**Work item**. Please return every line of the records below that contains the word "rhombohedral".

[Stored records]
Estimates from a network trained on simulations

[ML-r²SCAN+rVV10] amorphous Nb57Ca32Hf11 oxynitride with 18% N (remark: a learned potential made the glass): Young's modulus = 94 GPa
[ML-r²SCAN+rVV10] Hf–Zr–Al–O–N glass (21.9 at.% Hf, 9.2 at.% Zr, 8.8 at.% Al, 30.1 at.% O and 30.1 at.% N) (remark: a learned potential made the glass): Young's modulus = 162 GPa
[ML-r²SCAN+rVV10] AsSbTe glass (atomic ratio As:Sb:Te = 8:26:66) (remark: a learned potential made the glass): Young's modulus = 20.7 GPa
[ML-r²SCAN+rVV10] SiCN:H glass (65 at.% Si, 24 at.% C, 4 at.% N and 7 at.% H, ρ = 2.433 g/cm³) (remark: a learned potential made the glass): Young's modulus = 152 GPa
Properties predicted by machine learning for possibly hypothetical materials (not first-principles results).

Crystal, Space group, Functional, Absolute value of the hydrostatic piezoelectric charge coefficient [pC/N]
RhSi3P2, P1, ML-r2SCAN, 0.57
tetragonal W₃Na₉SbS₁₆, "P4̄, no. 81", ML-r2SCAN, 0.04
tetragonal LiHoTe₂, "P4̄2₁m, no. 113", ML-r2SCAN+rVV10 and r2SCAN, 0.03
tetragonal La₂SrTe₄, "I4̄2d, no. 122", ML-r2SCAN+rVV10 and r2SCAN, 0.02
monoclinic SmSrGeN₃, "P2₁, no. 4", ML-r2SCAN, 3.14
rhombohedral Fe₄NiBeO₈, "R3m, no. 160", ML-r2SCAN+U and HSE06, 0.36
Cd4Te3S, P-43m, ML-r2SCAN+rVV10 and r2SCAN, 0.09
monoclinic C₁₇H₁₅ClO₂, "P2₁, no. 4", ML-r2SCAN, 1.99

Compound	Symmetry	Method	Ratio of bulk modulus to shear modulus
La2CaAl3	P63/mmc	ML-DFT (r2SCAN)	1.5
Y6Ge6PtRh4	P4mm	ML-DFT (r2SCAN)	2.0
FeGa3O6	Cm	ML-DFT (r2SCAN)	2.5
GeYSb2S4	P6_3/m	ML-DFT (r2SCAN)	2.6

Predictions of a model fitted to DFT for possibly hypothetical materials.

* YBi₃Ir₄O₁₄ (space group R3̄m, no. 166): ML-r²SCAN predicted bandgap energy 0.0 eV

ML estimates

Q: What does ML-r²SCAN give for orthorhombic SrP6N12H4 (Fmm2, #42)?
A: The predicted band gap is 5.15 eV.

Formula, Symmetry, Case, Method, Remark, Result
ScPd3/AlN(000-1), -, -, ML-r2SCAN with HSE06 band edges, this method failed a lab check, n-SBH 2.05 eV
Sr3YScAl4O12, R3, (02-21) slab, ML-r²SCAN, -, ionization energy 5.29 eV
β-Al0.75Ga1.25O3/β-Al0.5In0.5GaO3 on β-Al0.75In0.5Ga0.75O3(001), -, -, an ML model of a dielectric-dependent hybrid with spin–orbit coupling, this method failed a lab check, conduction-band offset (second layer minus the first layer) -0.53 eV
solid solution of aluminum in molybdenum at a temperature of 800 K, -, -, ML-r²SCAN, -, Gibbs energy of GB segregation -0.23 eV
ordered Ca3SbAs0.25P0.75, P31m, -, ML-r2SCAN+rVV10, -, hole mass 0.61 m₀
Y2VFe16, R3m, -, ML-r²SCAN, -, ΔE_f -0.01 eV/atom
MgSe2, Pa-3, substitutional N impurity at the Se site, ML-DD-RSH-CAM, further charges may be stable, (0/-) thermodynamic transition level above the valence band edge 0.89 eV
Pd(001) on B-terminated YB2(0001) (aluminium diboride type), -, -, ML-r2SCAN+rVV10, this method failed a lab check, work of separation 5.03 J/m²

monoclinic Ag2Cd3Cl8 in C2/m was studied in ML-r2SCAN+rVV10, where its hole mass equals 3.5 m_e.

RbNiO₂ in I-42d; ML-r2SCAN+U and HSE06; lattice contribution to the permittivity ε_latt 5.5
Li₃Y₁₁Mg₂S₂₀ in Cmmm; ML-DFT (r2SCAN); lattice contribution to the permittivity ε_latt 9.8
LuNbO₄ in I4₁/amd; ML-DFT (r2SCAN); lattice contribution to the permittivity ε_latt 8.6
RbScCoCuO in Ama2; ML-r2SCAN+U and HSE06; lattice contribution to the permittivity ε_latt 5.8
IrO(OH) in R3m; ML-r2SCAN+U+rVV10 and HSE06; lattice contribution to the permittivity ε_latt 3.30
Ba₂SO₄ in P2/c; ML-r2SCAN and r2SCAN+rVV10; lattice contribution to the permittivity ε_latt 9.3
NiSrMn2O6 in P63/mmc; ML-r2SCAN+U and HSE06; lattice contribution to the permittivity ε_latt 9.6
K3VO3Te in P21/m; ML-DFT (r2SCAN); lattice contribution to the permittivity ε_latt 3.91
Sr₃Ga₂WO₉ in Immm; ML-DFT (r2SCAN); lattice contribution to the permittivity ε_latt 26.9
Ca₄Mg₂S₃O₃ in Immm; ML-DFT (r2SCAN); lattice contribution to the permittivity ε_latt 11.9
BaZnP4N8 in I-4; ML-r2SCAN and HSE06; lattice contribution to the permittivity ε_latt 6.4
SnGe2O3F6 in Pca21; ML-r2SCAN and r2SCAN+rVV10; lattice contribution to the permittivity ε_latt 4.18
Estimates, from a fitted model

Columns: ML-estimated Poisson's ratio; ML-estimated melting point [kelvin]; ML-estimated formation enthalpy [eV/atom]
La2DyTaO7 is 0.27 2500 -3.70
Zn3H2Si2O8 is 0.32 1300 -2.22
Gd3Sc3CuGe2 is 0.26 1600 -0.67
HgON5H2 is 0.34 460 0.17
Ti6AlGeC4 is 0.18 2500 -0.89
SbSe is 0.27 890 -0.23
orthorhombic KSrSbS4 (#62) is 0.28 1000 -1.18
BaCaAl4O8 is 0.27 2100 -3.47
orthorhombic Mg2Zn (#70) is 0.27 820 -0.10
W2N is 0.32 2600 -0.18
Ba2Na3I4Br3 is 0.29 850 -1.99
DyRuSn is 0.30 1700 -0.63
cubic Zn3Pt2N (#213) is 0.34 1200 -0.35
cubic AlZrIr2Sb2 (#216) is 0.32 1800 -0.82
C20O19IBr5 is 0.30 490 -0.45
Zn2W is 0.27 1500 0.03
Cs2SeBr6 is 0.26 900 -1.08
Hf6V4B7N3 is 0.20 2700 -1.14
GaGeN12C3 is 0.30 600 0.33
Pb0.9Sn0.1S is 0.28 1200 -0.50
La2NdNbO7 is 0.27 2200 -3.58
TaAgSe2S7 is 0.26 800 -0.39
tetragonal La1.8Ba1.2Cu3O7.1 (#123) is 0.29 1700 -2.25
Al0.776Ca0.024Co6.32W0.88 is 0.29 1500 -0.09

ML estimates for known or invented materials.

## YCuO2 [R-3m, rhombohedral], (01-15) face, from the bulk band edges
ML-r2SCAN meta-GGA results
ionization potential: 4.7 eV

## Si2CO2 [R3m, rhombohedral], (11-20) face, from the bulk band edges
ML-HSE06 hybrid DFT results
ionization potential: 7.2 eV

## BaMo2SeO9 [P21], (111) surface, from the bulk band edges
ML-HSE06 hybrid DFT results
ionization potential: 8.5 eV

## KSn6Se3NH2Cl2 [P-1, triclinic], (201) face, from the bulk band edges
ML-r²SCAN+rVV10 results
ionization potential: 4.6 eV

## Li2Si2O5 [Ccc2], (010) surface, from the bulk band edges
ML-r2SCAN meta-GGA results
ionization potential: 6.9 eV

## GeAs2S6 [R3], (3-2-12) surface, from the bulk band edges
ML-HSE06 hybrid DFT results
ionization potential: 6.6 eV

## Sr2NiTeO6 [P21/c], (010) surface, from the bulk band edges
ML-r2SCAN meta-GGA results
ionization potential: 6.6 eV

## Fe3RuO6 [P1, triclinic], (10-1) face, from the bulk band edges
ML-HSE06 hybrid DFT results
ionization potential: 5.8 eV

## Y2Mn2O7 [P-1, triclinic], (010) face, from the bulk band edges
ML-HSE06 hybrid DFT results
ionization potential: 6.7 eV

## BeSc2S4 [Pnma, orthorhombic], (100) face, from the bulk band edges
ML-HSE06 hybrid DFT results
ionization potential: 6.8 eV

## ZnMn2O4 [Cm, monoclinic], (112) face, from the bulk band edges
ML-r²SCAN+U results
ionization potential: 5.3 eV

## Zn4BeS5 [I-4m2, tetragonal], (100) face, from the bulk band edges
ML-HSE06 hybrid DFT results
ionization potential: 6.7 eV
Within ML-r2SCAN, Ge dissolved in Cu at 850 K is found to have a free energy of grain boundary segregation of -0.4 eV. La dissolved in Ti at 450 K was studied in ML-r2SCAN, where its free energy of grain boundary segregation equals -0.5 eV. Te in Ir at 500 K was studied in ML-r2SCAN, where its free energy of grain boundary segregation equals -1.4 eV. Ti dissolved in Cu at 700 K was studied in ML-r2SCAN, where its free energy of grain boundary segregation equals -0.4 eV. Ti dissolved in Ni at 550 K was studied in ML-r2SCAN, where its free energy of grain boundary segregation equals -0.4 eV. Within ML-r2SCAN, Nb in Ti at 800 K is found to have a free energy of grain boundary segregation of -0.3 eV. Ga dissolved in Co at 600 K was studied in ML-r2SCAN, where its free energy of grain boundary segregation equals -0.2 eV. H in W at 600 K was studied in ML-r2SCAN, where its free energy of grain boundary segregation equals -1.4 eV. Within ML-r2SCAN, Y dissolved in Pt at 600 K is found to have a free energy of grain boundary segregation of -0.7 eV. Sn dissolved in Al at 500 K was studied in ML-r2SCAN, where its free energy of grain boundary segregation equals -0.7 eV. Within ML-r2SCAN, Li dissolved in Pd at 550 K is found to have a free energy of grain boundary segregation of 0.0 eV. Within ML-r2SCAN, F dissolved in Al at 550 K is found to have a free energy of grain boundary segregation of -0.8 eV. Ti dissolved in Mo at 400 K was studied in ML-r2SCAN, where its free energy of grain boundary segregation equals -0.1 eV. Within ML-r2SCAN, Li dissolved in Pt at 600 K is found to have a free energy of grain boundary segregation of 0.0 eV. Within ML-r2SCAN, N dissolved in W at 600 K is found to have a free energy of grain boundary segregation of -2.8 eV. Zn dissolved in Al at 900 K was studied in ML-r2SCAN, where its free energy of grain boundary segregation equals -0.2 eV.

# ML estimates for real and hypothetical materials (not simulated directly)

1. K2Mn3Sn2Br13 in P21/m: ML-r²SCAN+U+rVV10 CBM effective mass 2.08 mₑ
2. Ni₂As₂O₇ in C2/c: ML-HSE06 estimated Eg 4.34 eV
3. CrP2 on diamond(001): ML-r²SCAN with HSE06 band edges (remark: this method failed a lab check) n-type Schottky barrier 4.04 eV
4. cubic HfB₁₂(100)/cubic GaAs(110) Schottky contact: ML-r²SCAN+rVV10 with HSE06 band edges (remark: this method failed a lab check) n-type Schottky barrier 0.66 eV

**Reply**.
rhombohedral Fe₄NiBeO₈, "R3m, no. 160", ML-r2SCAN+U and HSE06, 0.36
## YCuO2 [R-3m, rhombohedral], (01-15) face, from the bulk band edges
## Si2CO2 [R3m, rhombohedral], (11-20) face, from the bulk band edges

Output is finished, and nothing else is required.